(BRIEF)
For the entries that follow, restate word for word the line containing "ML-r2SCAN | 0.7 |", the line containing "ML-r2SCAN+rVV10 | 2.5 |", and every line that lies between them.

Records from a collection:

+++

RbAg₅Br₆ (C2/m, no. 12) was studied in ML-r2SCAN+rVV10, where its electron effective mass m* equals 0.277 m₀. A dilute Pt solute in Sn (I41/amd) was studied in ML-r²SCAN, where its ΔH_sol (elemental solute reference) equals -0.53 eV. The (111) surface plane of LaCuGe₂ (P-4, no. 81) was studied in ML-r²SCAN, where its vacuum work function equals 3.76 eV. Within ML-r²SCAN, amorphous In77Sn23 oxide (remark: a learned potential made the glass) is found to have a static relative permittivity of 15.9.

Values estimated by a neural network for possibly hypothetical materials (not first-principles results)

non-crystalline Te-Sb-Si (26 at.% Sb and 14 at.% Si, balance Te) was studied in ML-HSE (remark: a learned potential made the glass), where its estimated E$_{g}$ excluding tail states equals 1.47 eV.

# Surrogate-model predictions for possibly hypothetical materials (not simulated directly)

We ran an ML model of an optimally tuned hybrid with spin-orbit coupling on tetragonal Ag2 Ge1 La2 O10 Ti2 in I4/mmm and found that its predicted band gap is 3.6 eV.

We ran ML-HSE06 on Cs2KNbS4 in C2/m and found that its predicted band gap is 3.4 eV.

When Tb7FeI12 in R-3 is calculated with ML-HSE06 (remark: 4f levels left out), the predicted band gap is 0.5 eV.

We ran ML-HSE06 on orthorhombic La1 Pt10 Y1 in Pmmm and found that its predicted band gap is 0.0 eV.

When CaGd2TeO6 in R-3 is calculated with ML-HSE06, the predicted band gap is 3.3 eV.

We ran ML-HSE06 on trigonal Ac1 Co1 O6 Tc1 in P312 and found that its predicted band gap is 1.6 eV.

When monoclinic B1 H3 Na1 O10 P2 Pr1 in C2/c is calculated with ML-HSE06 (remark: 4f levels left out), the predicted band gap is 7.7 eV.

We ran ML-HSE06 on Gd7GePo8O28 in P1 and found that its predicted band gap is 1.2 eV.

When tetragonal Ag2 Ca1 F8 Zr1 in I-4 is calculated with ML-HSE06, the predicted band gap is 4.6 eV.

We ran ML-G0W0 with spin-orbit coupling on tetragonal As1 Ba1 Br1 Sr1 in P4/nmm and found that its predicted band gap is 2.2 eV.

When monoclinic Ba2 Ge1 Se5 Tl2 in P21 is calculated with ML-HSE06, the predicted band gap is 1.9 eV.

We ran ML-HSE06 on RbSc3Hf2N6 in P63/mmc and found that its predicted band gap is 1.8 eV.

When Ba3Mg2Cl10 in R-3m is calculated with ML-HSE06, the predicted band gap is 6.6 eV.

We ran ML-HSE06 on tetragonal Ba2 Co2 F2 Mn1 O6 in I4mm and found that its predicted band gap is 1.6 eV.

When triclinic Ga2 Ge1 O12 Sc2 Sr2 Zr1 in P-1 is calculated with ML-HSE06, the predicted band gap is 5.5 eV.

We ran an ML model of an optimally tuned hybrid on tetragonal Cl12 Fe2 Lu4 O3 in P42/n and found that its predicted band gap is 4.1 eV.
Q: What does an ML model of a dielectric-dependent hybrid + SOC give for the interface of La0.5Y0.5Al0.25Sc0.75O3 with KNbO3, pseudomorphic on Ba0.5Sr0.5Sn0.25Ge0.75O3(001) (remark: this method failed a lab check)?
A: The valence-band offset (La0.5Y0.5Al0.25Sc0.75O3 minus KNbO3) is 0.01 eV.

Task: estimate the ML-r2SCAN+rVV10 result for As12H14CuO7Bi2 (space group C2/c, monoclinic).
Answer: E_f -0.46 eV per atom

Q: What does ML-r2SCAN give for Tm2VGe3 (space group Pnma, orthorhombic) (remark: 4f levels left out)?
A: The estimated bandgap is 0.00 eV.

Q: What does ML-r2SCAN give for paired Se-on-In and In-on-Se antisites in Zn2InSe4 (space group I-4, tetragonal) (charge: 0)?
A: The formation energy of a close antisite pair is 2.20 eV.

Task: estimate the ML-r2SCAN+rVV10 with HSE06 band edges result for monolayer MoS2 on Pt(111) (remark: this method failed a lab check).
Answer: Schottky barrier to the conduction band 0.88 eV

Task: estimate the ML-r2SCAN+rVV10 result for Cs6Li3Al3Sb2As4 (space group C2/c, monoclinic).
Answer: G-modulus 12.5 GPa

Task: estimate the ML-r2SCAN result for Sc0.51Hf0.3La0.19O1.65 glass (remark: a learned potential made the glass).
Answer: zero-frequency dielectric constant 21.4

Q: What does ML-HSE06 give for C9H7NO4Zn (space group C2/c, monoclinic)?
A: The estimated bandgap is 4.64 eV.

Task: estimate the ML-r2SCAN+rVV10 result for KHBr (space group C2/m) (at 300 K).
Answer: κ_lat without phonon-isotope scattering 1.26 W m-1 K-1

Q: What does ML-r2SCAN give for Pt2In2Te5 (space group P-3, trigonal)?
A: The B_0 is 31.8 GPa.

Task: estimate the ML-r2SCAN+rVV10 result for cubic InAs(111)A with a hexagonal ZrNi3(10-11) overlayer (remark: this method failed a lab check).
Answer: interfacial work of separation 2.81 J/m²

Task: estimate the ML-r2SCAN result for a (21-31) slab of KSn5 (space group P6/mmm, hexagonal).
Answer: workfunction 3.68 eV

According to ML-r2SCAN with hybrid band edges, amorphous Y2Se3 deposited on GaN (remark: a learned potential made the glass; this method failed a lab check) has an electron barrier of 0.9 eV.
According to ML-DFT (r2SCAN), Zn as a dilute alloying solute in Zr in P63/mmc, No. 194 has a heat of solution from its element of -0.1 eV.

Compound; Symmetry; Theory; Remark; Result
tetragonal Cd2AsPPd5Pt5; P4/mmm; ML-r2SCAN; -; vibrational free energy at 100 K 18.4 meV per atom
Fm-3m ScS(100) on an I4/m XeIF7(112) substrate; -; ML-r2SCAN+rVV10 with HSE06 band edges; this method failed a lab check; hole Schottky barrier 3.27 eV
R-3m RbLaS2(0001)/I-42d ZnSnP2(110) junction; -; ML-r2SCAN+rVV10; -; minimum interfacial distance 3.45 Å
monoclinic Y2FeAlO6; P21/c; ML-r2SCAN; -; vibrational free energy at 50 K 68.5 meV per atom
Nb2VSe9; P-1; ML-r2SCAN+rVV10; -; ZPE 31.7 meV per atom
monoclinic La2Y2In16Co3; C2/m; ML-r2SCAN; -; spin polarization of the current 21 %
Rh(111) on N-ended Ti3AlN(111) (antiperovskite structure); -; ML-r2SCAN+rVV10; this method failed a lab check; interfacial work of adhesion (bounded above by 2γ of the metal) 4.51 J m⁻²
GaSbP2S6; P21; ML-r2SCAN+rVV10; -; predicted band gap volume deformation potential 1.99 eV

| Crystal | Space group | Method | Valence-band hole effective mass [m0] |
|---|---|---|---|
| La3AlSbO8 | Pnma | ML-r2SCAN | 8 |
| KP₅ | #26 | ML-r2SCAN+rVV10 | 1.7 |
| cubic thulium sesquioxide | - | ML-r2SCAN | 4 |
| Mg₂PbSiP₄ | #4 | ML-r2SCAN | 0.7 |
| RbBeInCl₄ | #11 | ML-r2SCAN+rVV10 | 1.5 |
| Ra3Ca2Hf7O19 | I4/mmm | ML-r2SCAN | 2.4 |
| BaPbSiS₄ | #11 | ML-r2SCAN+rVV10 | 1.3 |
| Sr₇Li₇BiAs₈O₃₂ | #1 | ML-r2SCAN | 17 |
| InSnO₃ | #148 | ML-r2SCAN+rVV10 | 0.9 |
| K2BaOsO6 | Fm-3m | ML-r2SCAN | 4 |
| MgLa₂WO₇ | #14 | ML-r2SCAN | 5 |
| NaVO3 | R3c | ML-r2SCAN+rVV10 | 3 |
| Mg₄Sc₂TaInO₁₂ | #2 | ML-r2SCAN+U | 5 |
| AuCl | F-43m | ML-r2SCAN | 1.0 |
| C₂₀H₃₂O₆ | #5 | ML-r2SCAN | 10 |
| CdIn₃Ga₇Se₁₅ | #2 | ML-r2SCAN+rVV10 | 2.5 |
| CsTiO(PO₄) | #19 | ML-r2SCAN+U | 14 |
| Fr₂Cs₂Ru₂SeSO₁₂ | #225 | ML-r2SCAN | 9 |
| Bi₂CoGaO₆ | #148 | ML-r2SCAN+U | 2.4 |
| ZnCaO(PO4) | C2/c | ML-r2SCAN+U | 4 |
| PoBiAuI₈ | #2 | ML-r2SCAN+rVV10 | 1.6 |
| LiPaUO₆ | #15 | ML-r2SCAN+U | 2.6 |
| Zn₂AgMo₂Ru₂F₂₆ | #2 | ML-r2SCAN+rVV10 | 23 |
| SrTeS2 | Pmn21 | ML-r2SCAN+rVV10 | 0.9 |
| Co₅Fe₃(PO₄)₆ | #2 | ML-r2SCAN+U | 25 |
| Ca₇IrN₆ | #72 | ML-r2SCAN | 4 |
| CrGeRuO₆ | #102 | ML-r2SCAN+U | 2.7 |
| SrGa₂(P₂O₇)₂ | #2 | ML-r2SCAN+U | 5 |
| C6H5BKN3 | P-1 | ML-r2SCAN+rVV10 | 13 |
| YbRe3O12 | P63/m | ML-r2SCAN | 19 |
| CsRbH₂Cl₄ | #97 | ML-r2SCAN+rVV10 | 3 |
| CuMg14CaO16 | Pmmm | ML-r2SCAN | 5 |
compound	space group	method	result
Sr2Mg(CO3)3	C2/m	ML-DFT-r2SCAN	electronic permittivity by r2SCAN 2.7
Ca2In2O5	P21/c	ML-DFT-HSE06	electronic permittivity 3.7
SrSeF	C2/m	ML-DFT-r2SCAN	electronic permittivity 3.8
LiSrAgSiS4	I-4	ML-DFT-r2SCAN	electronic permittivity 5.0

+++

(OUTPUT FOR THIS EXERCISE)
| Mg₂PbSiP₄ | #4 | ML-r2SCAN | 0.7 |
| RbBeInCl₄ | #11 | ML-r2SCAN+rVV10 | 1.5 |
| Ra3Ca2Hf7O19 | I4/mmm | ML-r2SCAN | 2.4 |
| BaPbSiS₄ | #11 | ML-r2SCAN+rVV10 | 1.3 |
| Sr₇Li₇BiAs₈O₃₂ | #1 | ML-r2SCAN | 17 |
| InSnO₃ | #148 | ML-r2SCAN+rVV10 | 0.9 |
| K2BaOsO6 | Fm-3m | ML-r2SCAN | 4 |
| MgLa₂WO₇ | #14 | ML-r2SCAN | 5 |
| NaVO3 | R3c | ML-r2SCAN+rVV10 | 3 |
| Mg₄Sc₂TaInO₁₂ | #2 | ML-r2SCAN+U | 5 |
| AuCl | F-43m | ML-r2SCAN | 1.0 |
| C₂₀H₃₂O₆ | #5 | ML-r2SCAN | 10 |
| CdIn₃Ga₇Se₁₅ | #2 | ML-r2SCAN+rVV10 | 2.5 |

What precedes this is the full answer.